**Task prompt:**
The following data has a line with "According to ML-r²SCAN, the" and a line with "energy -0.89 eV/atom". Write out exactly those lines and all the lines between them.

:::

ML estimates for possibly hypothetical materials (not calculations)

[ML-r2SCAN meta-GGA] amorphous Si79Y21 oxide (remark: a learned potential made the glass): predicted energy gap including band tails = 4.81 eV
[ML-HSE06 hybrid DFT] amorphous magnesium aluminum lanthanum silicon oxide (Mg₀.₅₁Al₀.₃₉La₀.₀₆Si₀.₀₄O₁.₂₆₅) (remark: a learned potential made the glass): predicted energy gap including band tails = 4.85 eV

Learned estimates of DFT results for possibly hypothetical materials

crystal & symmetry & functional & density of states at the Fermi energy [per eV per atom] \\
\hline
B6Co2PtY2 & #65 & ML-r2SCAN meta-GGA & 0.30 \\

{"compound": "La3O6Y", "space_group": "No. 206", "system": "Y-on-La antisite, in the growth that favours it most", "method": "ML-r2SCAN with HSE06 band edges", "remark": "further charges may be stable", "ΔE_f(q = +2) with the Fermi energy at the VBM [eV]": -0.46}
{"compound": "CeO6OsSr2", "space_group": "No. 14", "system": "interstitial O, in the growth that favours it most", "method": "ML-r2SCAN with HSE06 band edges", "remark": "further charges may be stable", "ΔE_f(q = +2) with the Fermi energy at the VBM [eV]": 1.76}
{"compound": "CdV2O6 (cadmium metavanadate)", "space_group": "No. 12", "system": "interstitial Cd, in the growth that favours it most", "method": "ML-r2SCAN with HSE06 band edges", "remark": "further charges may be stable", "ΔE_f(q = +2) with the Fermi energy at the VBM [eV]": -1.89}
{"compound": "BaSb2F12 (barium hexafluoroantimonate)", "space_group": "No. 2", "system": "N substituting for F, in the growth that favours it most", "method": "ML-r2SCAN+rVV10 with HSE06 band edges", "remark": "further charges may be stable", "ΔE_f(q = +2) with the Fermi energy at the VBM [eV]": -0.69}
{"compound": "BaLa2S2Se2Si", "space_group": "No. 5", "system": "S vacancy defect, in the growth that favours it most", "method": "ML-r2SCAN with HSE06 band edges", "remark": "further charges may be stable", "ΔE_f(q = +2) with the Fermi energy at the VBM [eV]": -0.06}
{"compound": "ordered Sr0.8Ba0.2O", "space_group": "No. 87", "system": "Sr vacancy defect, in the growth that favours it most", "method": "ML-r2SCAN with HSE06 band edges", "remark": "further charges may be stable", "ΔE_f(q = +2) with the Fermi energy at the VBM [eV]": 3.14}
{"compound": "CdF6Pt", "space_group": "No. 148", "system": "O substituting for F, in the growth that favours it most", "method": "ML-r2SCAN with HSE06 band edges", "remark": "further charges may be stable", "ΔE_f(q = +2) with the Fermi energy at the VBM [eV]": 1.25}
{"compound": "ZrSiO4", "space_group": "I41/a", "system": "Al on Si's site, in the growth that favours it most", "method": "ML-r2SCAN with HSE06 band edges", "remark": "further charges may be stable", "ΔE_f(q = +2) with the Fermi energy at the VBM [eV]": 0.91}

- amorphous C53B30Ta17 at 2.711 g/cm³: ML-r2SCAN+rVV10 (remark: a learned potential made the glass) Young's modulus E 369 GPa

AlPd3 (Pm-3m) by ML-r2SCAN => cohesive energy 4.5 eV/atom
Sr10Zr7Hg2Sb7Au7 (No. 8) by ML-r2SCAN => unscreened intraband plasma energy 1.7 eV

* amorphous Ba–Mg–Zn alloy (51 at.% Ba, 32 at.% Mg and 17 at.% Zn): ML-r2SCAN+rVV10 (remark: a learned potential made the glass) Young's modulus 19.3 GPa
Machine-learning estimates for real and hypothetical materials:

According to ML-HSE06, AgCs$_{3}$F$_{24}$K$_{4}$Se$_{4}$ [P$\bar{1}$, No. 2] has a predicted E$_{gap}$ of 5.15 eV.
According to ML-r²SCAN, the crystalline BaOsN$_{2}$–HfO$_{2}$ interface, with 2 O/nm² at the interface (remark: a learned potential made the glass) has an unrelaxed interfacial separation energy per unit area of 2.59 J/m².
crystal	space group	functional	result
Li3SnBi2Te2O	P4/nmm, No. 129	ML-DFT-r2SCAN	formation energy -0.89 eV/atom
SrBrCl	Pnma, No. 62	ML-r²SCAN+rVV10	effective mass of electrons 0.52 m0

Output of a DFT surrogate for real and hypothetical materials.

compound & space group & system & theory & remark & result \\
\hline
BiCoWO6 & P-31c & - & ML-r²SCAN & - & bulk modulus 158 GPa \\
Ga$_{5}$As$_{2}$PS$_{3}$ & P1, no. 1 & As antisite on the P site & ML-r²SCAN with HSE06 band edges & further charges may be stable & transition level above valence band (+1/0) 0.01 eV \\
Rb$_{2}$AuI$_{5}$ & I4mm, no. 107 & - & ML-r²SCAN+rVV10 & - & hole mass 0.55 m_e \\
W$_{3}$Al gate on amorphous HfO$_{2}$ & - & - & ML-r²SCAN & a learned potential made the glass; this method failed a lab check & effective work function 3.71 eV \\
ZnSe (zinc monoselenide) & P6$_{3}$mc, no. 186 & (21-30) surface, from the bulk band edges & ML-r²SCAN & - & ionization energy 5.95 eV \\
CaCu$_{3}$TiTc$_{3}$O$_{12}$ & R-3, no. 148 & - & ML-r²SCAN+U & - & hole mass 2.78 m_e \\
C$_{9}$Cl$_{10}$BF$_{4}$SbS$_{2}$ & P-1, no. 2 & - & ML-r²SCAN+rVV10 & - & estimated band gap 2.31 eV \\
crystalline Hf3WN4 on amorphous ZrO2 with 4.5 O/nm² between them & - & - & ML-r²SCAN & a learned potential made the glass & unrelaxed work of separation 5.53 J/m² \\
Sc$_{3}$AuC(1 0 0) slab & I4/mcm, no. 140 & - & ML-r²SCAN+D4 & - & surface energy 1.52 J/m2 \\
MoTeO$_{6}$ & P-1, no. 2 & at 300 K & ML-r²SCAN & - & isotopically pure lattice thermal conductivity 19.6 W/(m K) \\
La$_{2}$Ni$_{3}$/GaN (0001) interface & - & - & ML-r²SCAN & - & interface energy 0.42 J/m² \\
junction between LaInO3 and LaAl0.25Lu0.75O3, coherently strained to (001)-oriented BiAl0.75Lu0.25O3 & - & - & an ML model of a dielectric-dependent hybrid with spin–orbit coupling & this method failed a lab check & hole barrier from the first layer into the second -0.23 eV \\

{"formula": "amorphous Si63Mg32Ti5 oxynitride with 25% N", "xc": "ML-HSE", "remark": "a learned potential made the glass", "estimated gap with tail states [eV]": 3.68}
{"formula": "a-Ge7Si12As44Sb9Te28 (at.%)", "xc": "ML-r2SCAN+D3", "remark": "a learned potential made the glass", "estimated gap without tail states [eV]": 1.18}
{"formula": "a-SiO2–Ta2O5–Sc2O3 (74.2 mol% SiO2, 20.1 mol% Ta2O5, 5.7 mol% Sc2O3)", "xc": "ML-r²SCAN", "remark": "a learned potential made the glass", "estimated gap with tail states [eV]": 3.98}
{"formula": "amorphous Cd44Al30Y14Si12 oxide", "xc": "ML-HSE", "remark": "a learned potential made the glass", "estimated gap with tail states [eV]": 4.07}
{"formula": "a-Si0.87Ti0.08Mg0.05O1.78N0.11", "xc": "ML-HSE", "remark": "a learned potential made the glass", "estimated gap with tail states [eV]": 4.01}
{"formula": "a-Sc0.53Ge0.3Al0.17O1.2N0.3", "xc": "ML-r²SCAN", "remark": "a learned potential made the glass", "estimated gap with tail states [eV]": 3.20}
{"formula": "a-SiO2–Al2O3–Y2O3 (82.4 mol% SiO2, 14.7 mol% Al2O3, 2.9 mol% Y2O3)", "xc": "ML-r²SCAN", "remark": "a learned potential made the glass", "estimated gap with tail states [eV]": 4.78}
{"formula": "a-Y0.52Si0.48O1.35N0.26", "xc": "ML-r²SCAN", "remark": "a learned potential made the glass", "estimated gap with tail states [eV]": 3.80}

:::

**Solved exercise:**
According to ML-r²SCAN, the crystalline BaOsN$_{2}$–HfO$_{2}$ interface, with 2 O/nm² at the interface (remark: a learned potential made the glass) has an unrelaxed interfacial separation energy per unit area of 2.59 J/m².
crystal	space group	functional	result
Li3SnBi2Te2O	P4/nmm, No. 129	ML-DFT-r2SCAN	formation energy -0.89 eV/atom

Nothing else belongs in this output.